- **Task**
Look through the records below for the line with "W_sep: 5.27 J/m^2". Return that line and each one after it up to and including the line with "## P63mc CdSe(0001)A/R-3m RbLaS2(0001)", exactly.

*** Extracted information ***

Surrogate-model predictions

crystal, system, method, migration barrier [eV]
3C-silicon carbide, "migration of the Nb_{Si}–V_{Si} pair, charge state 0", ML-predicted HSE06, 4.9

Estimated by a model fitted to DFT

Task: estimate the surrogate HSE06 result for Mn on C's site next to interstitial C in C (space group Fd-3m) (remark: shallow levels aren't counted).
Answer: transition level above valence band (+1/0) 2.26 eV

Q: What does estimated HSE06 give for a complex of I at the O position and Ti at the Mg position (I_O–Ti_Mg) in rock-salt magnesium oxide?
A: The binding energy (positive if they attract) (I_O(+1) + Ti_Mg(+2) → I_O–Ti_Mg(+3)) is -0.45 eV.

Task: estimate the ML-predicted HSE06 result for a complex of the F interstitial and interstitial O (F_i–O_i) in low quartz (silica).
Answer: binding energy (positive if they attract) (Fermi level at the conduction band's bottom) -1.01 eV

Q: What does ML-HSE06 give for a complex of Re at the Al position and Sn at the Al position (Re_Al–Sn_Al) in zinc-blende aluminum arsenide (space group F-43m, no. 216)?
A: The binding energy (positive if they attract) (Re_Al(+1) + Sn_Al(+1) → Re_Al–Sn_Al(+2)) is -0.23 eV.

Estimated by a model fitted to DFT

With ML-estimated r2SCAN+rVV10, we obtain for Pmn21 Ag3PS4(100) on I4/mmm Ca4Sb2O(001) a work of separation per unit area of 0.88 J/m2. Calculations on a Na (100)/CdSnP2 (100) junction with ML-estimated r2SCAN+rVV10 (remark: this method failed a lab check: work of separation) yield a work of separation per unit area of 1.27 J/m2. Calculations on P21/m V2O5(001) on R-3m RbDyO2(0001) with ML-estimated r2SCAN+rVV10 yield a work of separation per unit area of 0.84 J/m2. With ML-estimated r2SCAN+rVV10, we obtain for Fm-3m CoSi2(110) on Fm-3m HfC(100) a work of separation per unit area of 2.38 J/m2.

Estimates for ideal, clean interfaces

crystal & theory & remark & work of separation [J/m²] \\
\hline
hexagonal BaAgSb(10-10)/cubic RbAu(110) & ML-predicted r2SCAN+rVV10 & - & 0.6 \\
Pt3Sn(111)/B-terminated HfB2(0001) & ML-predicted r2SCAN+rVV10 & this method has passed no lab check, and failed one on pairs that react & 3.5 \\
tetragonal Nb5Si3(101)/tetragonal KAgO(101) & ML-predicted r2SCAN+rVV10 & this method failed a lab check: work of separation & 1.84 \\
bcc Cr(100)/cubic BAs(100) & ML-predicted r2SCAN+rVV10 & this method failed a lab check: work of separation & 3.09 \\
hexagonal Tc(0001)/rhombohedral SbI3(0001) & ML-predicted r2SCAN+rVV10 & this method failed a lab check: work of separation & 1.21 \\
body-centered cubic Nb(110)/rhombohedral SrZrN2(10-14) & ML-predicted r2SCAN+rVV10 & this method failed a lab check: work of separation & 1.8 \\
tetragonal YSi2(001)/trigonal CaMg2Bi2(0001) & ML-predicted r2SCAN+rVV10 & this method failed a lab check: work of separation & 0.95 \\
cubic HoTl(111)/tetragonal Zr2Ni(110) & ML-predicted r2SCAN+rVV10 & - & 3.14 \\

Machine-learning estimates, not calculations

{"compound": "monoclinic HfO2", "system": "substitutional Cd on the Hf sublattice next to interstitial Li", "method": "ML-HSE06", "remark": "shallow levels aren't counted", "thermodynamic +1/0 level above the valence band [eV]": 0.83}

These calculated values have been blurred a little, so none is exact

| crystal | case | theory | binding energy associated with Ba_Hf(-2) + N_O(-1) → Ba_Hf–N_O(-3) [eV] |
|---|---|---|---|
| monoclinic HfO2 | Ba-on-Hf substitution immediately neighbouring N on the O sublattice | approximate HSE06 | -0.99 |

Estimates for ideal, clean interfaces

## Fm-3m AcH2(111) on P6/mmm YGa2(11-20)
ML-estimated r2SCAN+rVV10 results
W_sep: 1.96 J/m^2

## Pm-3m TiIr3(111)/Pm-3m ScPt3(111)
ML-estimated r2SCAN+rVV10 results
W_sep: 5.27 J/m^2

## F-43m BP(111)B on P21/c PrCuS2(001)
ML-estimated r2SCAN+rVV10 results
W_sep: 1.15 J/m^2

## F-43m SiGe(110)/I41/amd ScVO4(101)
ML-estimated r2SCAN+rVV10 results
W_sep: 0.88 J/m^2

## Pm-3m LaPd3(100)/Fm-3m Pt(100)
ML-estimated r2SCAN+rVV10 results
W_sep: 3.97 J/m^2

## P63mc CdSe(0001)A/R-3m RbLaS2(0001)
ML-estimated r2SCAN+rVV10 results
W_sep: 0.21 J/m^2

## Pt3Sn(111) bonded to ZrSi(210)
ML-estimated r2SCAN+rVV10 results
remark: this method has passed no lab check, and failed one on pairs that react
W_sep: 3.4 J/m^2

## R-3m Bi2Te3(0001) on Fdd2 Sr3As4(010)
ML-estimated r2SCAN+rVV10 results
W_sep: 0.43 J/m^2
Estimated by a model fitted to DFT

rutile TiO2, Ga_Ti-Cu_i pair
functional: ML-DFT-HSE06
remark: shallow levels aren't counted
transition level above valence band (+3/+2): 0.16 eV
Calculated results with some random noise added

wurtzite gallium nitride, defect pair of nitrogen-site carbon and gallium-site scandium
functional: approximate HSE
pair binding energy (isolated defects minus complex) for C_N[0] + Sc_Ga[0] -> (C_N-Sc_Ga)[0]: 0.15 eV

ordered Hf₀.₅Zr₀.₅O₂ (space group Pc), defect pair of zirconium-site aluminum and zirconium-site yttrium, ordered arrangement of the alloy atoms
functional: approximate HSE
E_c − ε(0/2−): 4.02 eV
Wherever a method is named below, the value is a machine-learned estimate of what it would give, not a calculation or measurement. Some random noise has been added.

The ML-HSE06 functional places the incremental binding energy (separate cluster and interstitial minus the combined complex, all neutral) for a vacant site bordered by two Be in substitutional positions in germanium with interstitial Ni attached at about 2.4 eV.
For the Al interstitial immediately neighbouring the Ta-on-Ge substitution in SiGe, ordered as zinc blende (the real alloy is random), the binding energy (energy released when two neutral defects form a neutral pair) at the ML-HSE06 level of theory is 1.58 eV.
Density functional theory with ML-HSE06 puts the pairing energy (isolated neutral defects minus neutral pair, positive if bound) for substitutional Zn as a nearest neighbour of the B_i defect in silicon at 2.6 eV.
The interstitial trapping energy obtained with ML-HSE06 for the B_i defect bound to a vacancy whose nearest neighbours include three In in germanium (remark: all defects neutral) is 3.5 eV.
The ML-HSE06 functional places the association energy (energy released on pairing, with all species neutral) for silicon containing Cr at a site normally held by Si and F at a site normally held by Si as nearest neighbours at 2.3 eV.
Note that the ML-HSE06 neutral complex binding energy for Fe substituting for Si as a nearest neighbour of the Mn_Ge substitutional defect in SiGe, ordered as zinc blende (the real alloy is random) is 1.54 eV.
The ML-HSE06 functional places the incremental binding energy (separate cluster and interstitial minus the combined complex, all neutral) for an interstitial O atom held at the vacancy-centred In2V cluster in Si at 2.0 eV.
The ML-HSE06 functional places the capture energy (drop in energy on adding one neutral interstitial to the neutral cluster) for a vacancy decorated with one Ge on adjacent substitutional sites in Si with one Au atom in an interstitial position attached at 5.7 eV.
For N substituting for Ge adjacent to Sn occupying one Ge site in germanium, the ML-HSE06 pair binding energy (neutral charge states, negative if unbound) is about 1.0 eV.
Next is the Au_Si substitutional defect immediately neighbouring Ge substituting for Si in silicon, where ML-HSE06 puts the neutral binding energy (referenced to the two isolated neutral defects, positive if pairing is favoured) at 0.05 eV.
For silicon with the B_i defect sitting right next to one S atom in place of a host Si atom, ML-HSE06 gives the pair stabilization energy (energy saved by combining two neutral defects into a neutral complex) as 2.94 eV.
Using ML-HSE06, we find that the interstitial trapping energy for Na at an interstitial site attached to the Al2V complex in Ge (remark: all defects neutral) is about 0.98 eV.
The ML-HSE06 result for the binding energy (separated minus paired, all defects neutral) of Si with an interstitial W atom sitting right next to the Ta-on-Si substitution is 1.62 eV.
Estimated pair binding energy (energy of the isolated neutral defects minus that of the neutral pair) for a single Au atom replacing Ge and Li at an interstitial site side by side in SiGe, ordered as zinc blende (the real alloy is random) (ML-HSE06): 1.51 eV.
Question: For germanium with Y substituting for Ge sitting right next to Hf on a host lattice site (remark: all defects neutral), what is the defect-defect binding energy in ML-HSE06? Answer: about 2.2 eV.
System: the Be-on-Si substitution with the Al-on-Ge substitution as its nearest neighbour in SiGe; functional: ML-HSE06; binding energy (neutral pair relative to its separate neutral parts, positive if bound): about 0.1 eV.
The binding energy of the added interstitial for a single Cu interstitial trapped by the dopant-decorated vacancy Te3V in silicon (remark: all defects neutral), according to ML-HSE06, is 1.93 eV.
Machine-learning estimates, not calculations

Q: What does ML-predicted r²SCAN give for magnesium hopping between interstitial positions in corundum aluminum(III) oxide (charge state 0)?
A: The migration barrier is 1.81 eV.

Task: estimate the ML-predicted HSE06 result for O<sub>i</sub>-Sn<sub>Si</sub> in 4H-carborundum.
Answer: E<sub>bind</sub> (Fermi energy at mid-gap, positive if bound) -0.11 eV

*** End of Extracted information ***

- **Expected output**
W_sep: 5.27 J/m^2

## F-43m BP(111)B on P21/c PrCuS2(001)
ML-estimated r2SCAN+rVV10 results
W_sep: 1.15 J/m^2

## F-43m SiGe(110)/I41/amd ScVO4(101)
ML-estimated r2SCAN+rVV10 results
W_sep: 0.88 J/m^2

## Pm-3m LaPd3(100)/Fm-3m Pt(100)
ML-estimated r2SCAN+rVV10 results
W_sep: 3.97 J/m^2

## P63mc CdSe(0001)A/R-3m RbLaS2(0001)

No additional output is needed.